**Problem requirements:** Some lines in the entries contain the word "formation". Copy all of them.

Dataset entries
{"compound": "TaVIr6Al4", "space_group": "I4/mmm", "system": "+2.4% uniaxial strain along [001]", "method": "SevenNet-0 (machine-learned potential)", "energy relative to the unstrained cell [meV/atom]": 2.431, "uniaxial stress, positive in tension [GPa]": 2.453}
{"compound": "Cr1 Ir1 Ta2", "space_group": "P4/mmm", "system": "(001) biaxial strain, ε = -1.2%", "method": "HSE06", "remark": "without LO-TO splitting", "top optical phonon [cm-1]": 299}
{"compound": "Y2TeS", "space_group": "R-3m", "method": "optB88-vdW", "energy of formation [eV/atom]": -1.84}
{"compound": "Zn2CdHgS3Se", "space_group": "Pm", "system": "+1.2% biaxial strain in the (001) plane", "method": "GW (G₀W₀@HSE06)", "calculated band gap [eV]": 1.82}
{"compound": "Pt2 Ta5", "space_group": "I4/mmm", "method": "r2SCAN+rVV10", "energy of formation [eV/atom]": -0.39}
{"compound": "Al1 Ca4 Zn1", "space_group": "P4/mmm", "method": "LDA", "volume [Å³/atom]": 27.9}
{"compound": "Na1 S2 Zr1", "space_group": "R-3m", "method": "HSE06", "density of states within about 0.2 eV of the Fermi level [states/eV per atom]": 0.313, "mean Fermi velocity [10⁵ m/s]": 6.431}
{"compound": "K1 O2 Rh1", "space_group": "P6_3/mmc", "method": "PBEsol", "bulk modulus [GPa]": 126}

**Reply to the task:**
{"compound": "Y2TeS", "space_group": "R-3m", "method": "optB88-vdW", "energy of formation [eV/atom]": -1.84}
{"compound": "Pt2 Ta5", "space_group": "I4/mmm", "method": "r2SCAN+rVV10", "energy of formation [eV/atom]": -0.39}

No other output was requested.